__WHAT THIS TASK INVOLVES__. Up through the line that contains "aqueous [CeCl(OH)(H2O)6]⁺ (dodecahedral, doublet)", retype the entries exactly, beginning at the very first line.

(Stored data)

Computed values

Within r2SCAN+rVV10, the etch step (*N)3SiF + HF(g) + NH3(g) → (*N)2SiF2 + *NH + NH3(g) (HF breaking the Si-N back bond, with NH3 as the proton's relay) on NH$_{2}$/NH-terminated a-Si$_{3}$N$_{4}$ (4.3 NH$_{2}$ nm⁻², 4.3 NH nm⁻²) (at the Si that starts bonded to F at 1.61, N at 1.74, N at 1.74 and N at 1.75 Å, whose 1.74 Å bond breaks, 1.16 nm² cell) (remark: its edge-sharing tetrahedra may be unusually reactive; one patch of a glass that a learned potential made; one site of one small amorphous model; the surface is metastable, as it has a lower form) is found to have a ΔZPE of reaction (isolated reactants to isolated products) of 0.13 eV.

the gas-phase reaction WBr5 + SiH4 → WHBr4 + SiH3Br was studied in ωB97M-V//PBE0-D3(BJ) (remark: not checked against measurements; spin-orbit coupling is treated only roughly), where its molar enthalpy of reaction, Δ_rH_m, at 298 K equals -3.9 kJ mol⁻¹, its G(products) − G(reactants) at 298 K and 1 bar equals -14 kJ mol⁻¹, its G(products) − G(reactants) at 500 K and 1 bar equals -20 kJ mol⁻¹ and its G(products) − G(reactants) at 700 K and 1 bar equals -26 kJ mol⁻¹.

aqueous [CeCl(OH)(H2O)6]⁺ (dodecahedral, doublet) was studied in ωB97M-V/SMD//B3LYP-D4 with no outer waters, where its Wiberg bond index (WBI) between Ce and Cl equals 0.40, its Wiberg index for the cerium–hydroxide bond equals 0.85, its smallest Wiberg bond order among the Ce–OH2 bonds equals 0.23 and its max. WBI(Ce–OH2) equals 0.29.

Within PBE0-D3(BJ)//ωB97X-D3(BJ), the gas-phase dissociation TaCl3(OiPr) → TaCl3 + OiPr (remark: not checked against measurements; a ground state's spin is unsure) is found to have a ΔE$_{diss}$(0 K) of 4.58 eV.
First-principles data

Compound	Case	Method	Remark	E_seg,min (from a substitutional site in bulk Al₃Sc, negative if bound) [eV]
Cu substituting for Sc at the Σ5 (210)[001] symmetric tilt grain boundary in L12 Al3Sc	one solute atom per 1.12 nm²	r²SCAN	not checked against measurements; the solute relaxes over 1 Å off that site	-1.24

__ANSWER BOX__.
Computed values

Within r2SCAN+rVV10, the etch step (*N)3SiF + HF(g) + NH3(g) → (*N)2SiF2 + *NH + NH3(g) (HF breaking the Si-N back bond, with NH3 as the proton's relay) on NH$_{2}$/NH-terminated a-Si$_{3}$N$_{4}$ (4.3 NH$_{2}$ nm⁻², 4.3 NH nm⁻²) (at the Si that starts bonded to F at 1.61, N at 1.74, N at 1.74 and N at 1.75 Å, whose 1.74 Å bond breaks, 1.16 nm² cell) (remark: its edge-sharing tetrahedra may be unusually reactive; one patch of a glass that a learned potential made; one site of one small amorphous model; the surface is metastable, as it has a lower form) is found to have a ΔZPE of reaction (isolated reactants to isolated products) of 0.13 eV.

the gas-phase reaction WBr5 + SiH4 → WHBr4 + SiH3Br was studied in ωB97M-V//PBE0-D3(BJ) (remark: not checked against measurements; spin-orbit coupling is treated only roughly), where its molar enthalpy of reaction, Δ_rH_m, at 298 K equals -3.9 kJ mol⁻¹, its G(products) − G(reactants) at 298 K and 1 bar equals -14 kJ mol⁻¹, its G(products) − G(reactants) at 500 K and 1 bar equals -20 kJ mol⁻¹ and its G(products) − G(reactants) at 700 K and 1 bar equals -26 kJ mol⁻¹.

aqueous [CeCl(OH)(H2O)6]⁺ (dodecahedral, doublet) was studied in ωB97M-V/SMD//B3LYP-D4 with no outer waters, where its Wiberg bond index (WBI) between Ce and Cl equals 0.40, its Wiberg index for the cerium–hydroxide bond equals 0.85, its smallest Wiberg bond order among the Ce–OH2 bonds equals 0.23 and its max. WBI(Ce–OH2) equals 0.29.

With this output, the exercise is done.